## Assigned task
Below are the records; give again exactly the line with "[HSE06 ΔSCF on", the line with "[PBEsol ΔSCF on r²SCAN+rVV10 geometries] β-Si3N4(0001)", and each line that lies between them, and nothing besides.

## Data to examine
DFT results

[r²SCAN ΔSCF on r²SCAN+rVV10 geometries] Mo(110), with half a layer of O in threefold hollows (2×1), C atom (bonded to 3 C and Ru; one of 2 alike) of intact adsorbed tricarbonyl(2,3-dimethylbutadiene)ruthenium, coverage 0.89 per nm² (remark: not checked against measurements; at best metastable, as a reacted form is lower): core-level C 1s binding-energy shift (relative to C bonded to 3 C and Ru in gaseous Ru(dmbd)(CO)3, after adding the adsorbate-free surface's work function) = -1.25 eV, initial-state part of the C 1s shift (relative to C bonded to 3 C and Ru in gaseous Ru(dmbd)(CO)3, after adding the adsorbate-free surface's work function) = 0.88 eV, final-state (screening) part of the C 1s shift (relative to C bonded to 3 C and Ru in gaseous Ru(dmbd)(CO)3, after adding the adsorbate-free surface's work function) = -2.13 eV
[PBEsol ΔSCF on r²SCAN+rVV10 geometries] bare AlN(10-10), C atom (bonded to 2 H and C, and to N of the surface) of intact adsorbed C2H4, coverage 1.08 per nm² (remark: not checked against measurements): C 1s core-level shift with respect to C bound to 2 H and another C in gaseous C₂H₄ = -0.81 eV
[PBEsol ΔSCF on r²SCAN geometries] diamond (C), zirconium on a lattice site (Zr_C), charge 0, atom: C with 3 C at 1.51 Å and 1 Zr at 2.11 Å, 2.1 Å from the defect (remark: such values missed their lab check): ΔE_B(C 1s) relative to the perfect crystal = -2.10 eV
[r²SCAN ΔSCF on r²SCAN+rVV10 geometries] bare TiN(100), C atom (in C5H5Ru; bonded to H, 2 C and Ru; one of 5 alike) of the adsorbed product of the step RuCp2 → Ru(C5H5)* + C5H5*, coverage 0.86 per nm² (remark: not checked against measurements; the product may have lower forms): chemical shift of the carbon 1s binding energy relative to C with one H, 2 C and one Ru as neighbours in ruthenocene vapour, with the surface's pre-adsorption work function added = -2.54 eV, initial-state part of the C 1s shift (relative to C bonded to H, 2 C and Ru in gaseous RuCp2, after adding the adsorbate-free surface's work function) = -0.48 eV, final-state (screening) part of the C 1s shift (relative to C bonded to H, 2 C and Ru in gaseous RuCp2, after adding the adsorbate-free surface's work function) = -2.06 eV
[r²SCAN ΔSCF on r²SCAN+rVV10 geometries] amorphous HfO₂ with 6.7 OH groups/nm², C atom (bonded to H and 2 N) of intact adsorbed imidazole, adsorption density 0.84 nm⁻² (remark: not checked against measurements; one small patch, and a learned potential made the glass): core-level C 1s binding-energy shift (relative to C bonded to H and 2 N in gaseous imidazole) = -0.74 eV, initial-state part of the C 1s shift (relative to C bonded to H and 2 N in gaseous imidazole) = 0.69 eV, final-state (screening) part of the C 1s shift (relative to C bonded to H and 2 N in gaseous imidazole) = -1.43 eV
[PBEsol ΔSCF on r²SCAN geometries] monoclinic HfO2(001) between Ti3AlC(001) electrodes, C atom (bonded to 6 Ti at 2.02 to 2.10 Å; 2.9 Å from the defect's centre; 2.0 Å into the electrode from the electrode's outer plane) at interstitial H (4.1 Å into the electrode from the electrode's outer plane) in a stack (remark: atoms' shifts narrowly missed their lab check; one small model of the interface; the stack's own moments are left out): C 1s chemical shift relative to the same atom in the absence of the defect = 0.03 eV, C 1s chemical shift due to initial-state effects, relative to the same atom in the defect-free system = 0.03 eV, final-state component of the C 1s CLS vs. the same atom in the defect-free cell = 0.00 eV
[RPBE ΔSCF on r²SCAN+rVV10 geometries] bare Ru(0001), C atom (bonded to H, O and C, and to 2 Ru of the surface) of intact adsorbed MeCHO, coverage 0.99 per nm² (remark: not checked against measurements; at best metastable, as a reacted form is lower): core-level C 1s binding-energy shift (relative to C bonded to H, O and C in gaseous MeCHO, after adding the adsorbate-free surface's work function) = -3.39 eV
[r²SCAN ΔSCF on r²SCAN+rVV10 geometries] bare (100)-oriented silicon surface with asymmetric dimers in a primitive (2×2) pattern, C atom (bonded to H and 2 C; one of 4 alike) of intact adsorbed MgCp2, adsorption density 0.85 nm⁻² (remark: not checked against measurements; partly dissociated, with a bond stretched by over 18%; less sure, as electrons probably drifted into a level that the hole pulls down): C 1s core-level shift with respect to C bound to H, 2 C and Mg in gas-phase magnesocene = -0.63 eV, final-state (screening) part of the C 1s shift (relative to C bonded to H, 2 C and Mg in gaseous MgCp2) = -2.23 eV
[r²SCAN ΔSCF on r²SCAN+rVV10 geometries] hydroxylated α-Al₂O₃(0001) surface with 15.3 bridging OH groups per nm², C atom (in C8H24N4Ta; bonded to 3 H and N; one of 8 alike) of the adsorbed product of the step O-H* + Ta(NMe2)5 → O-Ta(NMe2)4* + HNMe2, adsorption density 0.73 nm⁻² (remark: not checked against measurements; the product may have lower forms): core-level C 1s binding-energy shift (relative to C bonded to 3 H and N in gaseous Ta(NMe2)5) = -1.21 eV, initial-state part of the C 1s shift (relative to C bonded to 3 H and N in gaseous Ta(NMe2)5) = -0.42 eV, final-state (screening) part of the C 1s shift (relative to C bonded to 3 H and N in gaseous Ta(NMe2)5) = -0.79 eV
[HSE06 ΔSCF on r²SCAN+rVV10 geometries] (101)-oriented α-cristobalite SiO₂ with a single-silanol surface concentration of 4.9 × 10¹⁴ cm⁻², C atom (in C13H17HfO; bonded to 3 H and O) of the adsorbed product of the step O-H* + Hf(MeCp)2Me(OMe) → O-Hf(MeCp)2(OMe)* + CH4, adsorption density 0.61 nm⁻² (remark: not checked against measurements; the product may have lower forms): core-level C 1s binding-energy shift (relative to C bonded to 3 H and O in gaseous Hf(MeCp)2Me(OMe)) = 0.30 eV
[r²SCAN ΔSCF on r²SCAN+rVV10 geometries] bare, unpassivated amorphous InGaZnO₄, C atom (in C5H5Mg; bonded to H and 2 C) of reacted MgCp2 (split into C5H5Mg (on O and Zn) and C5H5 (on In)), adsorption density 0.86 nm⁻² (remark: not checked against measurements; one small patch, and a learned potential made the glass; other products may be lower): C 1s core-level shift with respect to C bound to H, 2 C and Mg in gas-phase magnesocene = -0.11 eV, initial-state part of the C 1s shift (relative to C bonded to H, 2 C and Mg in gaseous MgCp2) = 1.19 eV, final-state (screening) part of the C 1s shift (relative to C bonded to H, 2 C and Mg in gaseous MgCp2) = -1.30 eV
[RPBE ΔSCF on r²SCAN+rVV10 geometries] clean (001) face of TiSi₂ in the C54 structure, C atom (bonded to 3 H and Si; one of 3 alike) of intact adsorbed SiMe3Cl, adsorption density 0.64 nm⁻² (remark: not checked against measurements; the thin slab distorts; the surface is metastable, as it has a lower form; at best metastable, as a reacted form is lower; a charge-transfer final state, so the main line may lie higher): C 1s XPS chemical shift vs. C bonded to 3 H and Si in TMCS vapor with the work function of the adsorbate-free surface added = -0.62 eV
[PBEsol ΔSCF on r²SCAN+rVV10 geometries] β-Si3N4(0001) with 6.0 NH2 and 6.0 NH per nm², C atom (in C13H17HfO; bonded to 3 H and C; one of 2 alike) of the adsorbed product of the step N-H* + Hf(MeCp)2Me(OMe) → N-Hf(MeCp)2(OMe)* + CH4, coverage 0.67 per nm² (remark: not checked against measurements; the product may have lower forms): core-level C 1s binding-energy shift (relative to C bonded to 3 H and C in gaseous Hf(MeCp)2Me(OMe)) = -0.75 eV
[RPBE ΔSCF on r²SCAN+rVV10 geometries] bare Ir(111), C atom (bonded to H and 2 C, and to Ir of the surface; one of 4 alike) of intact adsorbed benzotriazole, coverage 0.98 per nm² (remark: not checked against measurements): core-level C 1s binding-energy shift (relative to C bonded to H and 2 C in gaseous benzotriazole, 1.38 and 1.41 Å from its heavy neighbours, after adding the adsorbate-free surface's work function) = -0.61 eV
[r²SCAN ΔSCF on r²SCAN+rVV10 geometries] bare RuAl(110), C atom (bonded to H and 2 C, and to Ru of the surface; one of 4 alike) of intact adsorbed benzotriazole, coverage 1.00 per nm² (remark: not checked against measurements): core-level C 1s binding-energy shift (relative to C bonded to H and 2 C in gaseous benzotriazole, 1.38 and 1.40 Å from its heavy neighbours, after adding the adsorbate-free surface's work function) = -1.42 eV, initial-state part of the C 1s shift (relative to C bonded to H and 2 C in gaseous benzotriazole, 1.38 and 1.40 Å from its heavy neighbours, after adding the adsorbate-free surface's work function) = 1.17 eV, final-state (screening) part of the C 1s shift (relative to C bonded to H and 2 C in gaseous benzotriazole, 1.38 and 1.40 Å from its heavy neighbours, after adding the adsorbate-free surface's work function) = -2.59 eV
[PBEsol ΔSCF on r²SCAN+rVV10 geometries] (100)-oriented Si₀.₅Ge₀.₅ in the 2×1 dimer reconstruction with one chemisorbed H at every dimer atom, C atom (in C4H10Al; bonded to 2 H, C and Al; one of 2 alike) of reacted AlEt3 (split into C4H10Al (on Ge) and C2H5 (on Si)), adsorption density 0.82 nm⁻² (remark: not checked against measurements; one random arrangement of the alloy; other products may be lower): ΔBE(C 1s) vs. C bonded to 2 H, C and Al in AlEt3(g) = -0.97 eV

## Task answer
[HSE06 ΔSCF on r²SCAN+rVV10 geometries] (101)-oriented α-cristobalite SiO₂ with a single-silanol surface concentration of 4.9 × 10¹⁴ cm⁻², C atom (in C13H17HfO; bonded to 3 H and O) of the adsorbed product of the step O-H* + Hf(MeCp)2Me(OMe) → O-Hf(MeCp)2(OMe)* + CH4, adsorption density 0.61 nm⁻² (remark: not checked against measurements; the product may have lower forms): core-level C 1s binding-energy shift (relative to C bonded to 3 H and O in gaseous Hf(MeCp)2Me(OMe)) = 0.30 eV
[r²SCAN ΔSCF on r²SCAN+rVV10 geometries] bare, unpassivated amorphous InGaZnO₄, C atom (in C5H5Mg; bonded to H and 2 C) of reacted MgCp2 (split into C5H5Mg (on O and Zn) and C5H5 (on In)), adsorption density 0.86 nm⁻² (remark: not checked against measurements; one small patch, and a learned potential made the glass; other products may be lower): C 1s core-level shift with respect to C bound to H, 2 C and Mg in gas-phase magnesocene = -0.11 eV, initial-state part of the C 1s shift (relative to C bonded to H, 2 C and Mg in gaseous MgCp2) = 1.19 eV, final-state (screening) part of the C 1s shift (relative to C bonded to H, 2 C and Mg in gaseous MgCp2) = -1.30 eV
[RPBE ΔSCF on r²SCAN+rVV10 geometries] clean (001) face of TiSi₂ in the C54 structure, C atom (bonded to 3 H and Si; one of 3 alike) of intact adsorbed SiMe3Cl, adsorption density 0.64 nm⁻² (remark: not checked against measurements; the thin slab distorts; the surface is metastable, as it has a lower form; at best metastable, as a reacted form is lower; a charge-transfer final state, so the main line may lie higher): C 1s XPS chemical shift vs. C bonded to 3 H and Si in TMCS vapor with the work function of the adsorbate-free surface added = -0.62 eV
[PBEsol ΔSCF on r²SCAN+rVV10 geometries] β-Si3N4(0001) with 6.0 NH2 and 6.0 NH per nm², C atom (in C13H17HfO; bonded to 3 H and C; one of 2 alike) of the adsorbed product of the step N-H* + Hf(MeCp)2Me(OMe) → N-Hf(MeCp)2(OMe)* + CH4, coverage 0.67 per nm² (remark: not checked against measurements; the product may have lower forms): core-level C 1s binding-energy shift (relative to C bonded to 3 H and C in gaseous Hf(MeCp)2Me(OMe)) = -0.75 eV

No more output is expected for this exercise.